- Activity: Restrict the output to the lines below starting at the one that contains "At the RPBE" and ending at the one that contains "At the scalar-relativistic", and restate them word for word, both ends included.
=== Begin Enclosure ===
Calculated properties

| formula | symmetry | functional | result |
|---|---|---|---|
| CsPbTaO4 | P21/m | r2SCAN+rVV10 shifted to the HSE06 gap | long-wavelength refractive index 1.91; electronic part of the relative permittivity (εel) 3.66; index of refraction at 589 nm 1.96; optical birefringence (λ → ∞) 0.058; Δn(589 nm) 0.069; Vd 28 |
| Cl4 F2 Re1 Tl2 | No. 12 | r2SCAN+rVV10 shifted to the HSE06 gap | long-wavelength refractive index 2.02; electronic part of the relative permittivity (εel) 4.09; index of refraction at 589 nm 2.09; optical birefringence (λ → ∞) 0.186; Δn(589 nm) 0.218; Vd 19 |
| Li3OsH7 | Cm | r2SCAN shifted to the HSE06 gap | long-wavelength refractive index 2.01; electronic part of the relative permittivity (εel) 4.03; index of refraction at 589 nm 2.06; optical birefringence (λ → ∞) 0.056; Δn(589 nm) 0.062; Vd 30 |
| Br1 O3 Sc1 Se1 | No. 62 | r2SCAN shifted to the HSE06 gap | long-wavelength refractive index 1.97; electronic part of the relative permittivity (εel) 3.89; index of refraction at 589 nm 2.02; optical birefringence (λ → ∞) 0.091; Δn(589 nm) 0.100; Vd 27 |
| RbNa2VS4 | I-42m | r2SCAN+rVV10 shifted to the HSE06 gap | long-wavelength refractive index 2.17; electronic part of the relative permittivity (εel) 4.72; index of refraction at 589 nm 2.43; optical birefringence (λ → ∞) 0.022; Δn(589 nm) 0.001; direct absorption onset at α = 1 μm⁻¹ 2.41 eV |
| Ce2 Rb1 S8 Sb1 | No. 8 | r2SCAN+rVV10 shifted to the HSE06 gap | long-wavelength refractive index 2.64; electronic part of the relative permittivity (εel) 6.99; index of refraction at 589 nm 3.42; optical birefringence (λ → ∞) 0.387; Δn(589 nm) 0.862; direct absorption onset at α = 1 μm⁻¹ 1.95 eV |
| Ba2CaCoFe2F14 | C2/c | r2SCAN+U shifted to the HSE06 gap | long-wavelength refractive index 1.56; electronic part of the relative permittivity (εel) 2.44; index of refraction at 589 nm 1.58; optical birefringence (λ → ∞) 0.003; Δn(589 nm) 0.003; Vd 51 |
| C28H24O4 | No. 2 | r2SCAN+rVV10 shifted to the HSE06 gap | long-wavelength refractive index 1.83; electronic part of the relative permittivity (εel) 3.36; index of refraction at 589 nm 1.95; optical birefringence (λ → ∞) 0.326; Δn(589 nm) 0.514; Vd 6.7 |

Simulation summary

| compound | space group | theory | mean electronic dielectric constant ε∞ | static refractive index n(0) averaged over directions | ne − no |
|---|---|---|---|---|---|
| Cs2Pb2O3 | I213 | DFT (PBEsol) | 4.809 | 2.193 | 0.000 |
=== End Enclosure ===
=== Begin Enclosure ===
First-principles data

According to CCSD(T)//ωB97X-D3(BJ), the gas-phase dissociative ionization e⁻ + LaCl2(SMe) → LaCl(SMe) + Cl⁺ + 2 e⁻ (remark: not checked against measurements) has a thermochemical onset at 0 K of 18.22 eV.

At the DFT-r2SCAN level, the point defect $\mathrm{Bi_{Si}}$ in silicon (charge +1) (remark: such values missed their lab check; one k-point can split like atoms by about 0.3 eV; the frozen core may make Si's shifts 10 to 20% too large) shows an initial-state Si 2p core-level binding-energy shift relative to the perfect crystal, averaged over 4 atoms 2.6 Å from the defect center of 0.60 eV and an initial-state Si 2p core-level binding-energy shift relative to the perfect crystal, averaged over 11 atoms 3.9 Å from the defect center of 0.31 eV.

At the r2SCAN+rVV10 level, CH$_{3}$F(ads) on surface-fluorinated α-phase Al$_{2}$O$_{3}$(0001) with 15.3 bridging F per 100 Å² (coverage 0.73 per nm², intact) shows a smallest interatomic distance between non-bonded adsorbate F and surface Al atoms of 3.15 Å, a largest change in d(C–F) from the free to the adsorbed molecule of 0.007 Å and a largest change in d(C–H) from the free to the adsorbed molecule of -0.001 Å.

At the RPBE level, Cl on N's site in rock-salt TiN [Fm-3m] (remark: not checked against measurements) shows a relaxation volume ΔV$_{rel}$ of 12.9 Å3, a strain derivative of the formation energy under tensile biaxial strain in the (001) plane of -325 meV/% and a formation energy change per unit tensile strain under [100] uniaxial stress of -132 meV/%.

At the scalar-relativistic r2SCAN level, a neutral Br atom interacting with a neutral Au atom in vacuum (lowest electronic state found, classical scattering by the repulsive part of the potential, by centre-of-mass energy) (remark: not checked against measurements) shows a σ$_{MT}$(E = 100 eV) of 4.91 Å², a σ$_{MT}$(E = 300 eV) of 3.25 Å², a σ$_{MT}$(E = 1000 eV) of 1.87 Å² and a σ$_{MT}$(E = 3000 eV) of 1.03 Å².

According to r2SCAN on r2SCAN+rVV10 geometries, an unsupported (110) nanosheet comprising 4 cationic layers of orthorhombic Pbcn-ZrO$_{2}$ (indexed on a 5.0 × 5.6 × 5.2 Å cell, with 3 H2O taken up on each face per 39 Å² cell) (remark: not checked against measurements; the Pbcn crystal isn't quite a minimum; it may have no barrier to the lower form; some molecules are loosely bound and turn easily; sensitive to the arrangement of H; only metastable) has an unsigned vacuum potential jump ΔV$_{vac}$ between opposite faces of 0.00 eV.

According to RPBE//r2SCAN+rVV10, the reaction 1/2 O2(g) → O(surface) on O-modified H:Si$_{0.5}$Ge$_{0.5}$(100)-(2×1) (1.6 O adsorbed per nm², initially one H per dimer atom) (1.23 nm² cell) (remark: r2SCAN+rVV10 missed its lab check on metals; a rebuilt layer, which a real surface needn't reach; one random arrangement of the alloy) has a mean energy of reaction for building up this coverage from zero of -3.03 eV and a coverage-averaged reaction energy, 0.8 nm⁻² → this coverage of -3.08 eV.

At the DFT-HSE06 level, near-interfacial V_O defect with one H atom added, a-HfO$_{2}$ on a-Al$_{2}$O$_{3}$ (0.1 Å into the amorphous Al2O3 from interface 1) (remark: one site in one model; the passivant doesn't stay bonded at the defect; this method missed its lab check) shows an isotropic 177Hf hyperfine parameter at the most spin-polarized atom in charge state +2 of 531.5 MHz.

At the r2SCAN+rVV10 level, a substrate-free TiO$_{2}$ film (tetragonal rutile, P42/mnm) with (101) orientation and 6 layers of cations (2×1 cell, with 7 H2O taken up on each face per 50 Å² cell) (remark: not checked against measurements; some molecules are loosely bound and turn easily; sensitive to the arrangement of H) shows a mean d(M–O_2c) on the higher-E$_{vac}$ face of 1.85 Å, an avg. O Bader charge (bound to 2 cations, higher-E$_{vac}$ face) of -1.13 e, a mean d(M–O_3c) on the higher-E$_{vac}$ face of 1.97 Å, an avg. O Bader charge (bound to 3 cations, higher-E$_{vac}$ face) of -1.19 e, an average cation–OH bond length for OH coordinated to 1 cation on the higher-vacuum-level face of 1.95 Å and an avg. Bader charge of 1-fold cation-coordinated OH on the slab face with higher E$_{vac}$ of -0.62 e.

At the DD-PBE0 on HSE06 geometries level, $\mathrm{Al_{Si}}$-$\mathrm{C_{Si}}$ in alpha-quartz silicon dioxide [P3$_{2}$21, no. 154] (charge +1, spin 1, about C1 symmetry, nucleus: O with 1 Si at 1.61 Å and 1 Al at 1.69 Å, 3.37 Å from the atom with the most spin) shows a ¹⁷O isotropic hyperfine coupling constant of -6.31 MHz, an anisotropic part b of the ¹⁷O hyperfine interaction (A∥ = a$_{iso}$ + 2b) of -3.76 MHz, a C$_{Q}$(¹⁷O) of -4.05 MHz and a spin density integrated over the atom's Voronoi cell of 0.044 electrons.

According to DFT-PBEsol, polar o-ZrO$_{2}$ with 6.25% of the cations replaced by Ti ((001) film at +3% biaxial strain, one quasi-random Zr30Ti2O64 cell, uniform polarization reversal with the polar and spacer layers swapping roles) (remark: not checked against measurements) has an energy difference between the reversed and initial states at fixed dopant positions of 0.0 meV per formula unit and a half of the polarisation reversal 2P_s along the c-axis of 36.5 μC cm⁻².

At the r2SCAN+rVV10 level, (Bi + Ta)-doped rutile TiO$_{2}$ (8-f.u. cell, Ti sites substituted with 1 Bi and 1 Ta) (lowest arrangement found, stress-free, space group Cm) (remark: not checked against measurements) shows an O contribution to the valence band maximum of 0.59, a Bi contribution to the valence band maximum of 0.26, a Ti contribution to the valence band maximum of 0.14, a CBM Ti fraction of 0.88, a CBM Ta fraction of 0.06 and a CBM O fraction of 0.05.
=== End Enclosure ===
- Expected answer:
At the RPBE level, Cl on N's site in rock-salt TiN [Fm-3m] (remark: not checked against measurements) shows a relaxation volume ΔV$_{rel}$ of 12.9 Å3, a strain derivative of the formation energy under tensile biaxial strain in the (001) plane of -325 meV/% and a formation energy change per unit tensile strain under [100] uniaxial stress of -132 meV/%.

At the scalar-relativistic r2SCAN level, a neutral Br atom interacting with a neutral Au atom in vacuum (lowest electronic state found, classical scattering by the repulsive part of the potential, by centre-of-mass energy) (remark: not checked against measurements) shows a σ$_{MT}$(E = 100 eV) of 4.91 Å², a σ$_{MT}$(E = 300 eV) of 3.25 Å², a σ$_{MT}$(E = 1000 eV) of 1.87 Å² and a σ$_{MT}$(E = 3000 eV) of 1.03 Å².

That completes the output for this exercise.